● **What is needed**
All entries below must be given again exactly as they stand.
───── Source records
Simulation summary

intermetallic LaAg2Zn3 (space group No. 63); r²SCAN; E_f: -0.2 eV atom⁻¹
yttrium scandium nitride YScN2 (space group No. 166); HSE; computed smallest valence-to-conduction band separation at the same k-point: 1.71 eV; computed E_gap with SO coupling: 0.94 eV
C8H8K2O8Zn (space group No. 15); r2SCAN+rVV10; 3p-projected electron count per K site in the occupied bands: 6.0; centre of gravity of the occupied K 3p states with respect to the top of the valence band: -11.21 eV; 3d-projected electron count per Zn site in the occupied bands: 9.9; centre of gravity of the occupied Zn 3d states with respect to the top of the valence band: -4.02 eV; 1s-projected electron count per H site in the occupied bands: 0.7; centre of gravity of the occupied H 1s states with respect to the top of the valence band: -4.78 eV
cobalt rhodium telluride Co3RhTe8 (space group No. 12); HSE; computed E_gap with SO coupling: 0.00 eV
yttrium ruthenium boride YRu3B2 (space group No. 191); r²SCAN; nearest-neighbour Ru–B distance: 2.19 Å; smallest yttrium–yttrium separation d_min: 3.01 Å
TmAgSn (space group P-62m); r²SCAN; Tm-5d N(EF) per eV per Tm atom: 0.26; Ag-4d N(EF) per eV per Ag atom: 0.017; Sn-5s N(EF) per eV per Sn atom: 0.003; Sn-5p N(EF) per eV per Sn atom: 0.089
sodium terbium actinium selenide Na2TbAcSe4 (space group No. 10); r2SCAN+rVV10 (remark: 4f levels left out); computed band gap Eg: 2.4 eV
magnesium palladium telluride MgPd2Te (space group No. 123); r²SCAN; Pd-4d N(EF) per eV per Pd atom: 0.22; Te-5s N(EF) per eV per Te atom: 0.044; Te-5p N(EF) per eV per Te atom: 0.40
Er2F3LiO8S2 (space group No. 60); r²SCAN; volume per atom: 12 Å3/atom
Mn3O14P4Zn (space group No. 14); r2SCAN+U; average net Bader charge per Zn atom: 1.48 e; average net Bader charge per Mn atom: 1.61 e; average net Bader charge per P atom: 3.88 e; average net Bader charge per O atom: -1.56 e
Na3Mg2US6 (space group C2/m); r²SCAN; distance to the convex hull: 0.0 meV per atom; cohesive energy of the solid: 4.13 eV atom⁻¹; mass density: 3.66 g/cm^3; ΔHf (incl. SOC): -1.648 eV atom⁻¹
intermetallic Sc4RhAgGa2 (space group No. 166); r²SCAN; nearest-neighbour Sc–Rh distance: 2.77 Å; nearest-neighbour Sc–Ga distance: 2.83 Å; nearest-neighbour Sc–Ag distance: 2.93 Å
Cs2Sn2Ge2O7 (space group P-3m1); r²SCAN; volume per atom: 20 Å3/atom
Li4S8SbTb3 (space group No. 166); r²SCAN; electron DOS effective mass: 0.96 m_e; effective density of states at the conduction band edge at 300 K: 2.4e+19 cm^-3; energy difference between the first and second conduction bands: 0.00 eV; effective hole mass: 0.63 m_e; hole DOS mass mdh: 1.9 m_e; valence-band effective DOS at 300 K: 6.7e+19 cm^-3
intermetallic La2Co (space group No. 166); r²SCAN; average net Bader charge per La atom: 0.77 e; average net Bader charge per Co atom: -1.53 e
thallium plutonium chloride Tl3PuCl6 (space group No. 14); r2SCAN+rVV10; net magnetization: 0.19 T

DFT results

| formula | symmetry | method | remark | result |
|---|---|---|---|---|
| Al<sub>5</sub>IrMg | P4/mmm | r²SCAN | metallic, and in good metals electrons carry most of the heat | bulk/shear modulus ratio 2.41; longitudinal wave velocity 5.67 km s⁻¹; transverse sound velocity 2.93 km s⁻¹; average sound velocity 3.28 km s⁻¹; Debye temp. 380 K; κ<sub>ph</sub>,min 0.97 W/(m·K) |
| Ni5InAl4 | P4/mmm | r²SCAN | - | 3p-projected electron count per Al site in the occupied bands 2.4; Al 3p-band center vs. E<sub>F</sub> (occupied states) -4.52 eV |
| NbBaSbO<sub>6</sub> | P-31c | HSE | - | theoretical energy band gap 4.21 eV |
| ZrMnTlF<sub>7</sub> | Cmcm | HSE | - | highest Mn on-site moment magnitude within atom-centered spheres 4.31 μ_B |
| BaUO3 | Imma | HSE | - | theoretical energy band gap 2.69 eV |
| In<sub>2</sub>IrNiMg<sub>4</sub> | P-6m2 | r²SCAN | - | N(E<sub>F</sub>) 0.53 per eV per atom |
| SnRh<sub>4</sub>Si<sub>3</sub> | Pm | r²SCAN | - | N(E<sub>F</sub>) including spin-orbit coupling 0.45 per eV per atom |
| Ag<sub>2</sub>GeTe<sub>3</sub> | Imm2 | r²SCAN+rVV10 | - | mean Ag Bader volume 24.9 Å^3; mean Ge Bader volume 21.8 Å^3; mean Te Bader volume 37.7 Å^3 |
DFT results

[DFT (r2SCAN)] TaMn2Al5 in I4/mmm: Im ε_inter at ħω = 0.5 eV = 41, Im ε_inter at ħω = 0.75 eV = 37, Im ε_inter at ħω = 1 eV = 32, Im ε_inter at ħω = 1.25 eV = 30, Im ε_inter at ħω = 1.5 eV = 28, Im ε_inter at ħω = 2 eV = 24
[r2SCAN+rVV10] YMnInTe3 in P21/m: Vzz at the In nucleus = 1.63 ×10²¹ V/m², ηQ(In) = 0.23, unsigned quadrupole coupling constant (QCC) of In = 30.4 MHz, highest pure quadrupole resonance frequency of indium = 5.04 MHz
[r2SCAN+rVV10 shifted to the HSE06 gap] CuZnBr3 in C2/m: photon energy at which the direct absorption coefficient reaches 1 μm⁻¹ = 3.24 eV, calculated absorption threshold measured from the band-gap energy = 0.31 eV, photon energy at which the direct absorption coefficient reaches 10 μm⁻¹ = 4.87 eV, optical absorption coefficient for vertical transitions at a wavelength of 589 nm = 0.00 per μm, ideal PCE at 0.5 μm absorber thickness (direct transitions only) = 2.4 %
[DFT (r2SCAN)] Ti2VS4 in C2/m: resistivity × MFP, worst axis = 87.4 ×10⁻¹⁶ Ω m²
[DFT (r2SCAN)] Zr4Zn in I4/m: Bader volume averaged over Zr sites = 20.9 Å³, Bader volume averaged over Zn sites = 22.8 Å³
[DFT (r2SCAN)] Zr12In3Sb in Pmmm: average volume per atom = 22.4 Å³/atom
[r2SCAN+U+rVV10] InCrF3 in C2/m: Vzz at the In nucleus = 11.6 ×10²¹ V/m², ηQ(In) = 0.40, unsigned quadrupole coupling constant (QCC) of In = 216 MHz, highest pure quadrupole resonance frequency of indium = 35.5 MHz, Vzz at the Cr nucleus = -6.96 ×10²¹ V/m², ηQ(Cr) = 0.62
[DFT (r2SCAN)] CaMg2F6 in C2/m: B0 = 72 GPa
──────────
● **Reply to the task**
Simulation summary

intermetallic LaAg2Zn3 (space group No. 63); r²SCAN; E_f: -0.2 eV atom⁻¹
yttrium scandium nitride YScN2 (space group No. 166); HSE; computed smallest valence-to-conduction band separation at the same k-point: 1.71 eV; computed E_gap with SO coupling: 0.94 eV
C8H8K2O8Zn (space group No. 15); r2SCAN+rVV10; 3p-projected electron count per K site in the occupied bands: 6.0; centre of gravity of the occupied K 3p states with respect to the top of the valence band: -11.21 eV; 3d-projected electron count per Zn site in the occupied bands: 9.9; centre of gravity of the occupied Zn 3d states with respect to the top of the valence band: -4.02 eV; 1s-projected electron count per H site in the occupied bands: 0.7; centre of gravity of the occupied H 1s states with respect to the top of the valence band: -4.78 eV
cobalt rhodium telluride Co3RhTe8 (space group No. 12); HSE; computed E_gap with SO coupling: 0.00 eV
yttrium ruthenium boride YRu3B2 (space group No. 191); r²SCAN; nearest-neighbour Ru–B distance: 2.19 Å; smallest yttrium–yttrium separation d_min: 3.01 Å
TmAgSn (space group P-62m); r²SCAN; Tm-5d N(EF) per eV per Tm atom: 0.26; Ag-4d N(EF) per eV per Ag atom: 0.017; Sn-5s N(EF) per eV per Sn atom: 0.003; Sn-5p N(EF) per eV per Sn atom: 0.089
sodium terbium actinium selenide Na2TbAcSe4 (space group No. 10); r2SCAN+rVV10 (remark: 4f levels left out); computed band gap Eg: 2.4 eV
magnesium palladium telluride MgPd2Te (space group No. 123); r²SCAN; Pd-4d N(EF) per eV per Pd atom: 0.22; Te-5s N(EF) per eV per Te atom: 0.044; Te-5p N(EF) per eV per Te atom: 0.40
Er2F3LiO8S2 (space group No. 60); r²SCAN; volume per atom: 12 Å3/atom
Mn3O14P4Zn (space group No. 14); r2SCAN+U; average net Bader charge per Zn atom: 1.48 e; average net Bader charge per Mn atom: 1.61 e; average net Bader charge per P atom: 3.88 e; average net Bader charge per O atom: -1.56 e
Na3Mg2US6 (space group C2/m); r²SCAN; distance to the convex hull: 0.0 meV per atom; cohesive energy of the solid: 4.13 eV atom⁻¹; mass density: 3.66 g/cm^3; ΔHf (incl. SOC): -1.648 eV atom⁻¹
intermetallic Sc4RhAgGa2 (space group No. 166); r²SCAN; nearest-neighbour Sc–Rh distance: 2.77 Å; nearest-neighbour Sc–Ga distance: 2.83 Å; nearest-neighbour Sc–Ag distance: 2.93 Å
Cs2Sn2Ge2O7 (space group P-3m1); r²SCAN; volume per atom: 20 Å3/atom
Li4S8SbTb3 (space group No. 166); r²SCAN; electron DOS effective mass: 0.96 m_e; effective density of states at the conduction band edge at 300 K: 2.4e+19 cm^-3; energy difference between the first and second conduction bands: 0.00 eV; effective hole mass: 0.63 m_e; hole DOS mass mdh: 1.9 m_e; valence-band effective DOS at 300 K: 6.7e+19 cm^-3
intermetallic La2Co (space group No. 166); r²SCAN; average net Bader charge per La atom: 0.77 e; average net Bader charge per Co atom: -1.53 e
thallium plutonium chloride Tl3PuCl6 (space group No. 14); r2SCAN+rVV10; net magnetization: 0.19 T

DFT results

| formula | symmetry | method | remark | result |
|---|---|---|---|---|
| Al<sub>5</sub>IrMg | P4/mmm | r²SCAN | metallic, and in good metals electrons carry most of the heat | bulk/shear modulus ratio 2.41; longitudinal wave velocity 5.67 km s⁻¹; transverse sound velocity 2.93 km s⁻¹; average sound velocity 3.28 km s⁻¹; Debye temp. 380 K; κ<sub>ph</sub>,min 0.97 W/(m·K) |
| Ni5InAl4 | P4/mmm | r²SCAN | - | 3p-projected electron count per Al site in the occupied bands 2.4; Al 3p-band center vs. E<sub>F</sub> (occupied states) -4.52 eV |
| NbBaSbO<sub>6</sub> | P-31c | HSE | - | theoretical energy band gap 4.21 eV |
| ZrMnTlF<sub>7</sub> | Cmcm | HSE | - | highest Mn on-site moment magnitude within atom-centered spheres 4.31 μ_B |
| BaUO3 | Imma | HSE | - | theoretical energy band gap 2.69 eV |
| In<sub>2</sub>IrNiMg<sub>4</sub> | P-6m2 | r²SCAN | - | N(E<sub>F</sub>) 0.53 per eV per atom |
| SnRh<sub>4</sub>Si<sub>3</sub> | Pm | r²SCAN | - | N(E<sub>F</sub>) including spin-orbit coupling 0.45 per eV per atom |
| Ag<sub>2</sub>GeTe<sub>3</sub> | Imm2 | r²SCAN+rVV10 | - | mean Ag Bader volume 24.9 Å^3; mean Ge Bader volume 21.8 Å^3; mean Te Bader volume 37.7 Å^3 |
DFT results

[DFT (r2SCAN)] TaMn2Al5 in I4/mmm: Im ε_inter at ħω = 0.5 eV = 41, Im ε_inter at ħω = 0.75 eV = 37, Im ε_inter at ħω = 1 eV = 32, Im ε_inter at ħω = 1.25 eV = 30, Im ε_inter at ħω = 1.5 eV = 28, Im ε_inter at ħω = 2 eV = 24
[r2SCAN+rVV10] YMnInTe3 in P21/m: Vzz at the In nucleus = 1.63 ×10²¹ V/m², ηQ(In) = 0.23, unsigned quadrupole coupling constant (QCC) of In = 30.4 MHz, highest pure quadrupole resonance frequency of indium = 5.04 MHz
[r2SCAN+rVV10 shifted to the HSE06 gap] CuZnBr3 in C2/m: photon energy at which the direct absorption coefficient reaches 1 μm⁻¹ = 3.24 eV, calculated absorption threshold measured from the band-gap energy = 0.31 eV, photon energy at which the direct absorption coefficient reaches 10 μm⁻¹ = 4.87 eV, optical absorption coefficient for vertical transitions at a wavelength of 589 nm = 0.00 per μm, ideal PCE at 0.5 μm absorber thickness (direct transitions only) = 2.4 %
[DFT (r2SCAN)] Ti2VS4 in C2/m: resistivity × MFP, worst axis = 87.4 ×10⁻¹⁶ Ω m²
[DFT (r2SCAN)] Zr4Zn in I4/m: Bader volume averaged over Zr sites = 20.9 Å³, Bader volume averaged over Zn sites = 22.8 Å³
[DFT (r2SCAN)] Zr12In3Sb in Pmmm: average volume per atom = 22.4 Å³/atom
[r2SCAN+U+rVV10] InCrF3 in C2/m: Vzz at the In nucleus = 11.6 ×10²¹ V/m², ηQ(In) = 0.40, unsigned quadrupole coupling constant (QCC) of In = 216 MHz, highest pure quadrupole resonance frequency of indium = 35.5 MHz, Vzz at the Cr nucleus = -6.96 ×10²¹ V/m², ηQ(Cr) = 0.62
[DFT (r2SCAN)] CaMg2F6 in C2/m: B0 = 72 GPa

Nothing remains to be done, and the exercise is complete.